WORK REQUIRED>
Transcribe the data in full; each line must match exactly.

+ + + +

Relaxed crystal structures

MgGaAlSe4 (I-4), relaxed in HSE06:
{"group": "I-4", "cell": {"a": 5.784, "c": 10.748}, "sites": [["Mg", "2a", 0, 0, 0], ["Ga", "2b", 0, 0, 0.5], ["Al", "2c", 0, 0.5, 0.25], ["Se", "8g", 0.2367, 0.2383, 0.6349]]}

MgCdBr4 (R-3m), relaxed in HSE06:
{"group": "R-3m", "cell": {"a": 3.949, "c": 42.918}, "sites": [["Mg", "3a", 0, 0, 0], ["Cd", "3b", 0, 0, 0.5], ["Br", "6c", 0, 0, 0.1297], ["Br", "6c", 0, 0, 0.2994]]}

MgCdBr4 (R-3m), relaxed in HSEsol:
{"group": "R-3m", "cell": {"a": 3.898, "c": 39.72}, "sites": [["Mg", "3a", 0, 0, 0], ["Cd", "3b", 0, 0, 0.5], ["Br", "6c", 0, 0, 0.127], ["Br", "6c", 0, 0, 0.2967]]}

MgCdBr4 (C2/m), relaxed in HSE06:
{"group": "C2/m", "cell": {"a": 14.708, "b": 3.947, "c": 6.865, "beta": 99.22}, "sites": [["Mg", "2a", 0, 0, 0], ["Cd", "2d", 0, 0.5, 0.5], ["Br", "4i", 0.1055, 0, 0.3589], ["Br", "4i", 0.6035, 0, 0.8788]]}

MgCdBr4 (I-4), relaxed in HSE06:
{"group": "I-4", "cell": {"a": 6.435, "c": 11.114}, "sites": [["Mg", "2a", 0, 0, 0], ["Cd", "2c", 0, 0.5, 0.25], ["Br", "8g", 0.2237, 0.2404, 0.122]]}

+ + + +

TASK ANSWER>
Relaxed crystal structures

MgGaAlSe4 (I-4), relaxed in HSE06:
{"group": "I-4", "cell": {"a": 5.784, "c": 10.748}, "sites": [["Mg", "2a", 0, 0, 0], ["Ga", "2b", 0, 0, 0.5], ["Al", "2c", 0, 0.5, 0.25], ["Se", "8g", 0.2367, 0.2383, 0.6349]]}

MgCdBr4 (R-3m), relaxed in HSE06:
{"group": "R-3m", "cell": {"a": 3.949, "c": 42.918}, "sites": [["Mg", "3a", 0, 0, 0], ["Cd", "3b", 0, 0, 0.5], ["Br", "6c", 0, 0, 0.1297], ["Br", "6c", 0, 0, 0.2994]]}

MgCdBr4 (R-3m), relaxed in HSEsol:
{"group": "R-3m", "cell": {"a": 3.898, "c": 39.72}, "sites": [["Mg", "3a", 0, 0, 0], ["Cd", "3b", 0, 0, 0.5], ["Br", "6c", 0, 0, 0.127], ["Br", "6c", 0, 0, 0.2967]]}

MgCdBr4 (C2/m), relaxed in HSE06:
{"group": "C2/m", "cell": {"a": 14.708, "b": 3.947, "c": 6.865, "beta": 99.22}, "sites": [["Mg", "2a", 0, 0, 0], ["Cd", "2d", 0, 0.5, 0.5], ["Br", "4i", 0.1055, 0, 0.3589], ["Br", "4i", 0.6035, 0, 0.8788]]}

MgCdBr4 (I-4), relaxed in HSE06:
{"group": "I-4", "cell": {"a": 6.435, "c": 11.114}, "sites": [["Mg", "2a", 0, 0, 0], ["Cd", "2c", 0, 0.5, 0.25], ["Br", "8g", 0.2237, 0.2404, 0.122]]}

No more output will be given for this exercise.